- **PROBLEM**
With the first line below as the start and the line containing "Within ML-r2SCAN+rVV10 with HSE06 band edges, interstitial" as the end, copy every line between them exactly, ends included.

- **EXERCISE INPUTS**

A substitutional Se atom in Te (P3₁21, trigonal) (in the growth that favours it most) was studied in ML-r2SCAN+rVV10 with HSE06 band edges (remark: further charges may be stable), where its formation energy (charge 0, Fermi level at VBM) equals 0.10 eV.
Within ML-r2SCAN with HSE06 band edges, a F-on-Se antisite in FSeY (P4/nmm, tetragonal) (in the growth that favours it most) (remark: further charges may be stable) is found to have a formation energy (charge 0, Fermi level at VBM) of 0.82 eV.
Te on Se's site in Cd4TeSe3 (R3m) (in the growth that favours it most) was studied in ML-r2SCAN+rVV10 with HSE06 band edges (remark: further charges may be stable), where its formation energy (charge 0, Fermi level at VBM) equals -0.03 eV.
As on O's site in CaBe3O4 (P-43m) (in the growth that favours it most) was studied in ML-r2SCAN with HSE06 band edges (remark: further charges may be stable), where its formation energy (charge 0, Fermi level at VBM) equals 3.99 eV.
Within ML-r2SCAN+rVV10 with HSE06 band edges, interstitial H in As₂SSe₂ (C2/m, monoclinic) (in the growth that favours it most) (remark: further charges may be stable) is found to have a formation energy (charge 0, Fermi level at VBM) of 1.62 eV.
A Sr dopant on a Li site in AlLiMg₂Se₄ (C2/m, monoclinic) (in the growth that favours it most) was studied in ML-r2SCAN+rVV10 with HSE06 band edges (remark: further charges may be stable), where its formation energy (charge 0, Fermi level at VBM) equals 1.87 eV.
Within ML-r2SCAN+rVV10 with HSE06 band edges, a vacant Se site in CuLi₂PSe₄ (I4̄, tetragonal) (in the growth that favours it most) (remark: further charges may be stable) is found to have a formation energy (charge 0, Fermi level at VBM) of 1.32 eV.
Within ML-r2SCAN with HSE06 band edges, an Al dopant on a Sn site in BaCu₂S₄Sn (P3₁21, trigonal) (in the growth that favours it most) (remark: further charges may be stable) is found to have a formation energy (charge 0, Fermi level at VBM) of 0.81 eV.
Within ML-r2SCAN+rVV10 with HSE06 band edges, a P dopant on a S site in SSe₈ (P2/c, monoclinic) (in the growth that favours it most) (remark: further charges may be stable) is found to have a formation energy (charge 0, Fermi level at VBM) of 1.16 eV.
Within ML-r2SCAN with HSE06 band edges, a Se dopant on a Sb site in GaIr₂Nb₂Sb (I4̄2d, tetragonal) (in the growth that favours it most) (remark: further charges may be stable) is found to have a formation energy (charge 0, Fermi level at VBM) of 1.60 eV.
Within ML-r2SCAN with HSE06 band edges, interstitial H in Ga₂O₁₃Sb₃Sc₃Sn (C2, monoclinic) (in the growth that favours it most) (remark: further charges may be stable) is found to have a formation energy (charge 0, Fermi level at VBM) of 1.73 eV.
N on Se's site in In6Se7 (P21/m) (in the growth that favours it most) was studied in ML-r2SCAN+rVV10 with HSE06 band edges (remark: further charges may be stable), where its formation energy (charge 0, Fermi level at VBM) equals 2.58 eV.
Within ML-r2SCAN with HSE06 band edges, N on S's site in La3ZnAlS7 (P63) (in the growth that favours it most) (remark: further charges may be stable) is found to have a formation energy (charge 0, Fermi level at VBM) of 3.59 eV.
F on O's site in BiGaTeO6 (P312) (in the growth that favours it most) was studied in ML-r2SCAN with HSE06 band edges (remark: further charges may be stable), where its formation energy (charge 0, Fermi level at VBM) equals 1.60 eV.
Within ML-r2SCAN+rVV10 with HSE06 band edges, a La dopant on a Sr site in SSr (Fm3̄m, cubic) (in the growth that favours it most) (remark: further charges may be stable) is found to have a formation energy (charge 0, Fermi level at VBM) of 0.59 eV.
Al on Se's site in SiSe2 (P21/c) (in the growth that favours it most) was studied in ML-r2SCAN+rVV10 with HSE06 band edges (remark: further charges may be stable), where its formation energy (charge 0, Fermi level at VBM) equals 2.99 eV.
Within ML-r2SCAN with HSE06 band edges, an Er dopant on a Pd site in O₆P₂Pd (Pmna, orthorhombic) (in the growth that favours it most) (remark: further charges may be stable) is found to have a formation energy (charge 0, Fermi level at VBM) of 2.98 eV.
Within ML-r2SCAN+rVV10 with HSE06 band edges, Cr on Na's site in NaCrTiS4 (Cm) (in the growth that favours it most) (remark: further charges may be stable) is found to have a formation energy (charge 0, Fermi level at VBM) of 0.80 eV.
A C dopant on an O site in O₆ScY₃ (Cmc2₁, orthorhombic) (in the growth that favours it most) was studied in ML-r2SCAN with HSE06 band edges (remark: further charges may be stable), where its formation energy (charge 0, Fermi level at VBM) equals 3.57 eV.
A Li dopant on a Hg site in HgRh₂S₄ (Fd3̄m, cubic) (in the growth that favours it most) was studied in ML-r2SCAN with HSE06 band edges (remark: further charges may be stable), where its formation energy (charge 0, Fermi level at VBM) equals 0.92 eV.
Interstitial H in Ag₂Al₂Se₃Te (C2, monoclinic) (in the growth that favours it most) was studied in ML-r2SCAN with HSE06 band edges (remark: further charges may be stable), where its formation energy (charge 0, Fermi level at VBM) equals 2.18 eV.
The H self-interstitial in CdF₁₃HSb₂ (P2₁/c, monoclinic) (in the growth that favours it most) was studied in ML-r2SCAN with HSE06 band edges (remark: further charges may be stable), where its formation energy (charge 0, Fermi level at VBM) equals 1.70 eV.
A Sb-on-Pr antisite in Ag₃Pr₃Sb₄ (I4̄3d, cubic) (in the growth that favours it most) was studied in ML-r2SCAN with HSE06 band edges (remark: further charges may be stable), where its formation energy (charge 0, Fermi level at VBM) equals 1.57 eV.
Within ML-r2SCAN with HSE06 band edges, an In dopant on an O site in AlNbO₄ (C2/m, monoclinic) (in the growth that favours it most) (remark: further charges may be stable) is found to have a formation energy (charge 0, Fermi level at VBM) of 4.14 eV.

- **RESPONSE TO THE TASK**
A substitutional Se atom in Te (P3₁21, trigonal) (in the growth that favours it most) was studied in ML-r2SCAN+rVV10 with HSE06 band edges (remark: further charges may be stable), where its formation energy (charge 0, Fermi level at VBM) equals 0.10 eV.
Within ML-r2SCAN with HSE06 band edges, a F-on-Se antisite in FSeY (P4/nmm, tetragonal) (in the growth that favours it most) (remark: further charges may be stable) is found to have a formation energy (charge 0, Fermi level at VBM) of 0.82 eV.
Te on Se's site in Cd4TeSe3 (R3m) (in the growth that favours it most) was studied in ML-r2SCAN+rVV10 with HSE06 band edges (remark: further charges may be stable), where its formation energy (charge 0, Fermi level at VBM) equals -0.03 eV.
As on O's site in CaBe3O4 (P-43m) (in the growth that favours it most) was studied in ML-r2SCAN with HSE06 band edges (remark: further charges may be stable), where its formation energy (charge 0, Fermi level at VBM) equals 3.99 eV.
Within ML-r2SCAN+rVV10 with HSE06 band edges, interstitial H in As₂SSe₂ (C2/m, monoclinic) (in the growth that favours it most) (remark: further charges may be stable) is found to have a formation energy (charge 0, Fermi level at VBM) of 1.62 eV.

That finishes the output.